● **Directions for this task**: Among the lines below, restate word for word only those from the line with "Mg -13.773 -4.587 -9.753" through the line with "Mg -16.097 -6.827 -29.032", with both end lines kept.

● **Excerpted records**:
[Start of section]
Mg -13.481 -8.918 -22.486
Mg -9.433 -8.863 -22.473
Sb -11.477 -6.892 -22.54
Mg -13.521 -4.921 -22.474
Mg -9.471 -4.865 -22.486
Mg -13.772 -0.002 -22.401
Te -16.07 -4.595 -21.046
Te -6.98 -4.77 -20.927
Te -11.38 0.175 -20.925
Te -11.472 -9.666 -20.451
Te -11.482 -4.115 -20.451
Mg -11.479 -6.89 -19.699
Mg -16.095 -6.769 -19.363
Mg -16.049 -2.419 -19.363
Mg -6.941 -2.723 -19.072
Mg -11.425 -1.872 -19.072
Te -13.732 -6.855 -17.785
Te -9.228 -6.92 -17.784
Te -13.835 -2.202 -17.588
Te -13.717 2.199 -17.588
Te -9.183 -2.295 -17.411
Mg -9.209 -9.182 -16.221
Mg -13.752 -4.596 -16.219
Mg -9.256 -4.711 -16.129
Mg -9.111 0.122 -16.131
Mg -13.775 -0.001 -15.969
Te -16.073 -4.589 -14.563
Te -11.527 -4.628 -14.467
Te -11.413 0.009 -14.45
Te -6.842 0.033 -14.469
Te -6.952 -4.601 -14.45
Mg -6.882 -6.924 -12.96
Mg -11.453 -2.311 -12.951
Mg -6.917 -2.281 -12.951
Mg -11.49 2.335 -12.964
Mg -11.482 -6.891 -12.893
Te -9.164 -6.895 -11.312
Te -13.766 -2.302 -11.343
Te -9.184 -2.296 -11.3
Te -4.603 -2.291 -11.345
Te -9.21 2.299 -11.315
Mg -13.773 -4.587 -9.753
Mg -4.593 -4.592 -9.776
Mg -4.596 -0.008 -9.752
Mg -9.168 -4.6 -9.74
Mg -9.204 0.008 -9.739
Te -6.888 -9.184 -8.17
Te -11.476 -4.611 -8.167
Te -6.871 -4.587 -8.161
Te -11.501 -0.004 -8.158
Te -6.892 0.017 -8.169
Mg -6.886 -6.89 -6.565
Mg -11.49 -2.315 -6.573
Mg -6.878 -2.277 -6.573
Mg -11.485 2.299 -6.564
Mg -11.481 -6.889 -6.537
Te -9.173 -6.885 -4.995
Te -4.593 -6.904 -5.01
Te -9.184 -2.295 -5.034
Te -4.591 -2.28 -5.007
Te -9.199 2.293 -4.997
Mg -13.802 -4.599 -3.358
Mg -9.13 -4.572 -3.387
Mg -4.592 -4.592 -3.398
Mg -9.235 -0.019 -3.387
Mg -4.566 0.008 -3.356
Sb -11.449 -4.548 -1.793
Sb -6.918 -0.051 -1.79
Sb -6.836 -4.662 -1.729
Sb -2.295 0 -1.671
Sb -11.53 0.066 -1.733
Mg -6.887 2.293 -0.161
Mg -11.492 -2.26 -0.063
Mg -6.873 -2.339 -0.059
Mg -9.138 -4.61 -0.041
Mg -9.229 0.013 -0.043

One interstitial Sb atom (Mg50Sb11Te35, charge +2, atomic moments summing to 0.5 μB), relaxed in r2SCAN+rVV10:
96
Lattice="-4.5924 -9.1849 0 -9.1849 4.5924 0 -6.8887 -2.2962 -29.0364" pbc="T T T"
Mg -11.505 -11.34 -29.017
Mg -16.097 -6.827 -29.032
Mg -13.876 -9.097 -28.816
Mg -18.311 -4.479 -28.84
Sb -11.662 -4.593 -27.299
Sb -15.816 -4.504 -27.348
Sb -15.925 0.033 -27.33
Sb -11.721 0.049 -27.335
Sb -11.517 -9.085 -27.239
Sb -9.189 -6.095 -27.224
Mg -16.094 -6.831 -25.603
Mg -11.483 -2.19 -25.565
Mg -6.873 -2.213 -25.525
Mg -15.969 -2.369 -25.411
Mg -11.554 -6.936 -25.325
Te -9.188 -2.337 -24.056
Te -18.358 -6.887 -24.02
Te -13.886 -6.907 -23.941
Te -13.695 -2.314 -23.93
Te -9.147 -6.94 -23.836
Mg -9.216 -0.062 -22.366
Mg -13.756 0.017 -22.353
Mg -9.181 -9.288 -22.267
Mg -13.775 -4.617 -22.309
Mg -9.171 -4.567 -22.316
Te -11.517 -9.224 -20.823
Te -16.061 -4.614 -20.777
Te -11.471 -4.622 -20.805
Te -6.864 -4.594 -20.821
Te -11.48 -0.032 -20.803
Mg -16.056 -6.925 -19.183
Mg -11.478 -6.926 -19.202
Mg -16.072 -2.299 -19.195
Mg -11.487 -2.326 -19.189
Mg -6.889 -2.318 -19.183
Te -9.185 -6.915 -17.658
Te -13.77 2.273 -17.652
Te -13.763 -6.92 -17.644
Te -13.78 -2.32 -17.649
Te -9.188 -2.325 -17.648
Mg -9.178 -9.21 -16.058
Mg -13.776 -4.619 -16.058
Mg -9.188 -4.623 -16.057
Mg -13.773 -0.023 -16.057
Mg -9.178 -0.031 -16.051
Te -16.069 -4.614 -14.492
Te -11.483 -4.617 -14.492
Te -6.887 -4.617 -14.498
Te -11.478 -0.021 -14.492
Te -6.88 -0.027 -14.49
Mg -11.477 -6.913 -12.92
Mg -6.885 -6.909 -12.922
Mg -11.478 -2.319 -12.923
Mg -6.885 -2.324 -12.921
Mg -11.478 2.276 -12.921
Te -9.181 -6.903 -11.335
Te -13.773 -2.308 -11.337
Te -9.182 -2.307 -11.339
Te -4.589 -2.306 -11.335
Te -9.182 2.282 -11.338
Mg -13.787 -4.604 -9.789
Mg -9.183 -4.603 -9.789
Mg -4.576 -4.603 -9.789
Mg -9.178 -0.013 -9.786
Mg -4.599 -0.011 -9.781
Te -6.896 -9.191 -8.173
Te -11.486 -4.593 -8.193
Te -6.877 -4.581 -8.195
Te -11.468 0.008 -8.172
Te -6.892 0.007 -8.164
Mg -6.907 -6.876 -6.671
Mg -11.475 -2.299 -6.663
Mg -11.505 -6.873 -6.645
Mg -6.86 -2.298 -6.648
Mg -11.468 2.298 -6.633
Te -4.603 -6.885 -5.061
Te -9.202 -6.837 -5.04
Te -9.17 -2.328 -5.047
Te -4.571 -2.282 -4.991
Te -9.188 2.359 -4.97
Mg -9.146 -0.012 -3.597
Mg -4.536 0.056 -3.55
Mg -9.248 -4.578 -3.469
Mg -4.665 -4.609 -3.541
Mg -13.753 -4.518 -3.462
Sb -11.468 -0.161 -1.862
Sb -6.84 0.018 -1.841
Sb -6.938 -4.719 -1.737
Sb -11.511 -4.394 -1.655
Sb -2.299 0.266 -1.702
Mg -2.258 -2.247 -0.671
Mg -6.873 -2.327 -0.324
Mg -6.883 2.351 -0.309
Mg -4.623 -4.642 -0.128
Mg -9.105 0 -0.139
Mg -4.611 0.06 -0.027

One interstitial Sb atom (Mg50Sb11Te35, charge -2, atomic moments summing to 0.5 μB), relaxed in r2SCAN+rVV10:
96
Lattice="-4.5924 -9.1849 0 -9.1849 4.5924 0 -6.8887 -2.2962 -29.0364" pbc="T T T"
Mg -13.766 -9.197 -28.971
Mg -20.608 -6.875 -29.021
Mg -11.478 -6.892 -28.971
Mg -9.191 -4.586 -28.974
Mg -11.534 -2.315 -29.021
Sb -16.071 -4.595 -27.44
Sb -16.006 -0.004 -27.401
Sb -11.545 -0.005 -27.401
Sb -11.448 -9.195 -27.325
Sb -11.507 -4.589 -27.324
Mg -16.603 -6.85 -25.724
Mg -15.536 -2.341 -25.725
Mg -11.34 -2.253 -25.594
Mg -7.022 -2.347 -25.595
Mg -11.474 -6.891 -25.46
Te -14.265 -6.923 -24.417
Te -8.685 -6.857 -24.414
Te -18.633 -6.855 -23.926
Te -13.508 -2.339 -23.927
Te -9.18 -2.3 -23.93
Sb -11.477 -6.89 -22.728
Mg -13.522 -9.029 -22.477
Mg -9.411 -8.982 -22.47
Mg -13.546 -4.802 -22.468
Mg -9.431 -4.753 -22.475
Mg -13.773 -0.005 -22.371
Te -16.072 -4.597 -21.031
Te -6.976 -4.745 -20.906
Te -11.383 0.15 -20.907
Te -11.476 -9.623 -20.502
Te -11.478 -4.157 -20.502
Mg -11.48 -6.89 -19.701
Mg -16.078 -6.781 -19.34
Mg -16.068 -2.41 -19.341
Mg -6.926 -2.681 -19.062
Mg -11.441 -1.914 -19.063
Te -13.716 -6.856 -17.795
Te -9.245 -6.921 -17.794
Te -13.84 -2.217 -17.605
Te -13.713 2.213 -17.603
Te -9.184 -2.296 -17.445
Mg -9.207 -9.177 -16.201
Mg -13.753 -4.602 -16.199
Mg -9.251 -4.709 -16.123
Mg -9.119 0.116 -16.124
Mg -13.776 -0.003 -15.983
Te -16.073 -4.589 -14.565
Te -11.522 -4.626 -14.475
Te -6.947 -4.604 -14.467
Te -11.422 0.012 -14.467
Te -6.848 0.032 -14.479
Mg -6.881 -6.921 -12.954
Mg -6.916 -2.285 -12.95
Mg -11.491 2.332 -12.958
Mg -11.482 -6.891 -12.89
Mg -11.455 -2.307 -12.948
Te -9.164 -6.894 -11.316
Te -13.766 -2.302 -11.345
Te -9.184 -2.296 -11.307
Te -4.604 -2.291 -11.348
Te -9.209 2.299 -11.318
Mg -13.773 -4.588 -9.753
Mg -4.593 -4.591 -9.776
Mg -4.595 -0.008 -9.752
Mg -9.17 -4.598 -9.743
Mg -9.202 0.006 -9.741
Te -6.887 -9.186 -8.166
Te -11.476 -4.608 -8.163
Te -6.874 -4.586 -8.159
Te -11.499 -0.005 -8.156
Te -6.893 0.015 -8.165
Mg -6.884 -6.889 -6.572
Mg -11.489 -2.312 -6.574
Mg -6.877 -2.28 -6.575
Mg -11.482 2.297 -6.57
Mg -11.481 -6.889 -6.545
Te -9.173 -6.888 -4.99
Te -4.593 -6.898 -4.997
Te -9.182 -2.294 -5.02
Te -4.587 -2.283 -4.997
Te -9.195 2.299 -4.986
Mg -13.8 -4.592 -3.367
Mg -9.145 -4.578 -3.396
Mg -4.591 -4.591 -3.4
Mg -9.22 -0.012 -3.396
Mg -4.567 0.004 -3.368
Sb -11.456 -4.553 -1.76
Sb -6.91 -0.044 -1.76
Sb -6.851 -4.648 -1.719
Sb -11.514 0.049 -1.721
Sb -2.296 -0.001 -1.658
Mg -6.887 2.293 -0.13
Mg -9.147 -4.601 -0.032
Mg -11.484 -2.264 -0.043
Mg -6.88 -2.334 -0.043
Mg -9.218 0.003 -0.033

Te in place of one Mg atom (Mg49Sb10Te36, charge +2), relaxed in r2SCAN+rVV10:
95
Lattice="-4.5924 -9.1849 0 -9.1849 4.5924 0 -6.8887 -2.2962 -29.0364" pbc="T T T"
Mg -11.47 -6.867 -29.03
Mg -18.37 -4.571 -29.033
Mg -9.191 -4.607 -29.031
Mg -16.091 -2.311 -29.03
Te -6.892 -2.291 -29.021
Sb -16.083 -4.62 -27.356
Sb -11.48 -4.559 -27.355
Sb -11.484 0.002 -27.372
Sb -11.502 -9.12 -27.21
Sb -16.057 -0.058 -27.212
Mg -16.068 -6.904 -25.596
Mg -11.487 -2.276 -25.595
Mg -16.066 -2.534 -25.454
Mg -6.887 -2.295 -25.455
Mg -11.489 -6.641 -25.45
Te -18.335 -6.893 -24.023
Te -13.804 -6.893 -24.023
Te -9.184 -6.889 -24
Te -13.752 -2.291 -24.024
Te -9.219 -2.292 -24.025
Mg -9.19 -9.203 -22.372
Mg -13.777 -4.592 -22.386
Mg -9.178 -4.574 -22.374
Mg -13.772 0.004 -22.382
Mg -9.185 -0.005 -22.384
Te -11.484 -9.19 -20.851
Te -16.072 -4.588 -20.856
Te -11.482 -4.597 -20.856
Te -6.883 -4.59 -20.853
Te -11.478 -0.002 -20.852
Mg -16.071 -6.888 -19.24
Mg -11.481 -6.89 -19.237
Mg -16.073 -2.295 -19.236
Mg -11.48 -2.298 -19.237
Mg -6.888 -2.298 -19.23
Te -13.777 -6.887 -17.687
Te -9.185 -6.889 -17.687
Te -13.777 -2.296 -17.687
Te -9.186 -2.298 -17.682
Te -13.773 2.297 -17.687
Mg -9.184 -9.185 -16.09
Mg -13.778 -4.592 -16.089
Mg -9.185 -4.594 -16.088
Mg -13.775 0 -16.091
Mg -9.184 0.001 -16.091
Te -16.074 -4.591 -14.515
Te -11.482 -4.595 -14.516
Te -6.887 -4.593 -14.519
Te -11.48 0 -14.517
Te -6.888 -0.002 -14.518
Mg -11.481 -6.891 -12.944
Mg -6.889 -6.888 -12.944
Mg -11.482 -2.296 -12.943
Mg -6.891 -2.297 -12.945
Mg -11.48 2.295 -12.944
Te -4.594 -2.298 -11.353
Te -9.186 -6.89 -11.348
Te -13.779 -2.293 -11.347
Te -9.186 -2.295 -11.349
Te -9.184 2.291 -11.348
Mg -13.777 -4.594 -9.804
Mg -9.188 -4.592 -9.801
Mg -4.596 -4.59 -9.795
Mg -9.185 -0.002 -9.793
Mg -4.591 -0.003 -9.8
Te -6.885 -9.192 -8.184
Te -11.483 -4.586 -8.185
Te -6.897 -4.589 -8.18
Te -11.484 0 -8.18
Te -6.884 -0.001 -8.178
Mg -11.498 -6.881 -6.663
Mg -6.875 -6.895 -6.664
Mg -11.49 -2.295 -6.649
Mg -6.89 -2.295 -6.648
Mg -11.477 2.294 -6.648
Te -9.187 -6.886 -5.03
Te -4.597 -6.853 -5.015
Te -9.192 -2.279 -5.009
Te -4.591 -2.308 -5.006
Te -9.185 2.261 -5.015
Mg -13.78 -4.592 -3.578
Mg -8.948 -4.586 -3.572
Mg -4.838 0 -3.572
Mg -4.58 -4.584 -3.449
Mg -9.205 -0.007 -3.448
Sb -11.434 -4.569 -1.826
Sb -2.348 -0.018 -1.826
Sb -6.86 -4.596 -1.679
Sb -11.485 0.003 -1.689
Sb -6.924 0.011 -1.678
Mg -6.906 -6.88 -0.018
Mg -9.174 -4.597 -0.024
Mg -6.893 -2.293 0
Mg -4.609 0.009 -0.024
Mg -6.877 2.295 -0.02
[End of section]
● **Result below**:
Mg -13.773 -4.587 -9.753
Mg -4.593 -4.592 -9.776
Mg -4.596 -0.008 -9.752
Mg -9.168 -4.6 -9.74
Mg -9.204 0.008 -9.739
Te -6.888 -9.184 -8.17
Te -11.476 -4.611 -8.167
Te -6.871 -4.587 -8.161
Te -11.501 -0.004 -8.158
Te -6.892 0.017 -8.169
Mg -6.886 -6.89 -6.565
Mg -11.49 -2.315 -6.573
Mg -6.878 -2.277 -6.573
Mg -11.485 2.299 -6.564
Mg -11.481 -6.889 -6.537
Te -9.173 -6.885 -4.995
Te -4.593 -6.904 -5.01
Te -9.184 -2.295 -5.034
Te -4.591 -2.28 -5.007
Te -9.199 2.293 -4.997
Mg -13.802 -4.599 -3.358
Mg -9.13 -4.572 -3.387
Mg -4.592 -4.592 -3.398
Mg -9.235 -0.019 -3.387
Mg -4.566 0.008 -3.356
Sb -11.449 -4.548 -1.793
Sb -6.918 -0.051 -1.79
Sb -6.836 -4.662 -1.729
Sb -2.295 0 -1.671
Sb -11.53 0.066 -1.733
Mg -6.887 2.293 -0.161
Mg -11.492 -2.26 -0.063
Mg -6.873 -2.339 -0.059
Mg -9.138 -4.61 -0.041
Mg -9.229 0.013 -0.043

One interstitial Sb atom (Mg50Sb11Te35, charge +2, atomic moments summing to 0.5 μB), relaxed in r2SCAN+rVV10:
96
Lattice="-4.5924 -9.1849 0 -9.1849 4.5924 0 -6.8887 -2.2962 -29.0364" pbc="T T T"
Mg -11.505 -11.34 -29.017
Mg -16.097 -6.827 -29.032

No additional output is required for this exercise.